Take each line of the listing that has the string "Lattice" and report it.

[Opening Records provided section]

Relaxed structures: I4/mcm KN3(112) on Cmc21 Bi2GeO5(110)

1 cell of KN3(112) on 1 of Bi2GeO5(110), with [11-1] along [001]; the film is strained by −2.7% and −3.1% in the plane and +2.2% along its normal. The learned potential PET-MAD placed the film on the substrate, for up to three pairs of terminations. DFT then relaxed up to 6 Å on each side of the interface, with the rest of the substrate held and the rest of the film rigid, and the same atoms of each slab alone.

The interface (16 Bi, 8 Ge, 14 K, 42 N and 40 O atoms), relaxed in r2SCAN+rVV10:
120
Lattice="5.356 0 0 0 8.3015 0 0 0 53.76" pbc="T T F"
Bi 4.975 4.072 7.139
O 3.476 5.552 7.513
O 3.787 2.497 7.722
O 0.701 3.326 8.75
Ge 2.99 6.582 8.826
O 3.189 8.277 8.82
Bi 5.094 1.25 8.943
O 1.252 6.256 9.131
Bi 2.475 3.513 10.215
O 3.907 5.916 10.225
Ge 0.277 6.038 10.623
O 4.147 1.88 10.741
O 1.452 1.786 10.938
O 0.794 4.546 11.316
O 0.457 7.396 11.673
Bi 2.665 0.076 11.807
Bi 5.35 2.529 12.485
O 3.13 3.69 12.518
O 4.139 0.833 13.377
O 1.461 0.799 13.476
O 3.13 6.559 13.523
Ge 2.844 4.867 13.756
Bi 0.017 7.514 14.164
O 1.132 4.69 14.261
O 3.81 4.366 15.189
Bi 2.695 1.542 15.286
Ge 0.166 4.189 15.694
O 0.452 2.497 15.928
O 4.139 8.257 15.975
O 1.461 8.222 16.073
O 0.452 5.366 16.932
Bi 2.695 6.513 17.026
Bi 0.017 0.732 17.601
O 3.13 1.878 17.695
O 4.139 7.324 18.553
O 3.13 4.748 18.698
O 1.461 7.289 18.651
Ge 2.844 3.056 18.932
Bi 0.017 5.703 19.34
O 1.132 2.879 19.437
O 3.81 2.554 20.365
Bi 2.695 8.032 20.462
Ge 0.166 2.378 20.87
O 0.452 0.685 21.104
O 1.461 6.411 21.249
O 4.139 6.446 21.151
O 0.477 3.544 22.116
Bi 2.608 4.802 22.313
O 3.295 0.367 22.699
Bi 5.315 7.294 22.767
O 1.407 5.611 23.945
O 4.042 5.655 23.898
Ge 2.835 1.171 24.136
O 2.845 2.89 24.415
O 1.192 0.617 24.503
Bi 5.333 4.034 24.756
O 3.87 0.48 25.43
Bi 2.647 6.24 25.803
Ge 0.211 0.557 26.013
O 1.402 4.586 26.424
O 4.027 4.626 26.464
O 0.413 2.097 26.788
O 0.594 7.412 26.819
Bi 2.664 2.952 26.852
K 0.213 5.595 28.658
N 2.955 6.611 28.747
N 3.034 7.759 28.983
N 2.081 3.596 29.147
N 3.11 0.609 29.224
K 0.434 1.357 29.423
N 3.083 3.573 29.773
N 4.08 3.543 30.374
N 0.144 7.549 31.248
N 0.991 7.568 32.064
K 3.699 1.322 32.168
N 1.022 2.262 32.155
N 1.031 3.439 32.211
K 3.733 5.594 32.186
N 1.042 4.609 32.262
N 1.834 7.59 32.883
N 3.378 3.447 34.129
N 4.267 0.464 34.913
K 1.59 1.372 34.901
N 4.27 3.448 34.903
K 1.595 5.522 34.904
N 4.273 6.432 34.891
N 4.27 7.599 34.902
N 5.162 3.448 35.676
N 1.269 7.598 36.877
N 2.163 2.281 37.639
K 4.836 5.523 37.649
K 4.841 1.372 37.653
N 2.16 3.448 37.651
N 2.157 4.615 37.661
N 2.16 7.599 37.651
N 3.052 7.599 38.425
N 4.515 3.447 39.626
N 0.047 0.464 40.41
K 2.727 1.372 40.398
N 0.05 3.448 40.4
K 2.731 5.522 40.401
N 0.053 6.432 40.388
N 0.05 7.599 40.399
N 0.942 3.448 41.173
N 2.42 7.602 42.394
K 0.591 1.376 43.166
N 3.27 2.274 43.17
N 3.269 3.448 43.176
N 3.267 4.622 43.176
K 0.587 5.527 43.158
N 3.252 7.603 43.221
N 4.087 7.601 44.048
N 0.255 3.452 45.169
N 1.157 0.477 45.872
K 3.819 1.443 45.915
N 1.194 3.453 45.885
K 3.82 5.458 45.913
N 1.155 6.428 45.852
N 1.157 7.603 45.859
N 2.119 3.452 46.595

The strained slab of I4/mcm KN3(112) alone (14 K and 42 N atoms), relaxed in r2SCAN+rVV10:
56
Lattice="5.356 0 0 0 8.3015 0 0 0 32" pbc="T T F"
N 2.134 3.449 7.066
K 0.447 1.429 7.742
K 0.447 5.468 7.743
N 3.101 0.475 7.806
N 3.06 3.449 7.778
N 3.099 6.423 7.81
N 3.098 7.6 7.809
N 3.998 3.448 8.497
N 0.18 7.6 9.629
K 3.684 1.371 10.493
N 1.001 2.273 10.493
N 1.001 3.448 10.493
N 1.002 4.624 10.493
K 3.684 5.527 10.491
N 1.022 7.599 10.451
N 1.86 7.6 11.273
N 3.34 3.449 12.478
K 1.552 1.374 13.249
N 4.235 6.434 13.24
N 4.229 0.466 13.262
N 4.232 3.45 13.252
K 1.557 5.524 13.253
N 4.232 7.601 13.251
N 5.123 3.45 14.025
N 1.23 7.6 15.226
K 4.803 1.374 16.002
N 2.125 2.283 15.988
N 2.122 3.45 15.999
N 2.119 4.617 16.01
K 4.798 5.525 15.998
N 2.122 7.601 16
N 3.014 7.601 16.774
N 4.477 3.449 17.975
K 2.688 1.374 18.746
N 0.012 3.45 18.749
N 0.015 6.434 18.737
N 0.012 7.601 18.748
N 0.009 0.466 18.759
K 2.693 5.524 18.75
N 0.904 3.45 19.522
N 2.382 7.604 20.743
K 0.553 1.377 21.514
N 3.232 2.276 21.518
N 3.231 3.45 21.524
N 3.229 4.624 21.525
K 0.549 5.529 21.507
N 3.214 7.605 21.57
N 4.049 7.603 22.397
N 0.217 3.454 23.518
N 1.119 0.479 24.221
N 1.156 3.455 24.233
N 1.117 6.43 24.201
N 1.119 7.605 24.208
K 3.781 1.445 24.264
K 3.782 5.46 24.262
N 2.081 3.454 24.944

[Closing Records provided section]

Completed exercise.
Lattice="5.356 0 0 0 8.3015 0 0 0 53.76" pbc="T T F"
Lattice="5.356 0 0 0 8.3015 0 0 0 32" pbc="T T F"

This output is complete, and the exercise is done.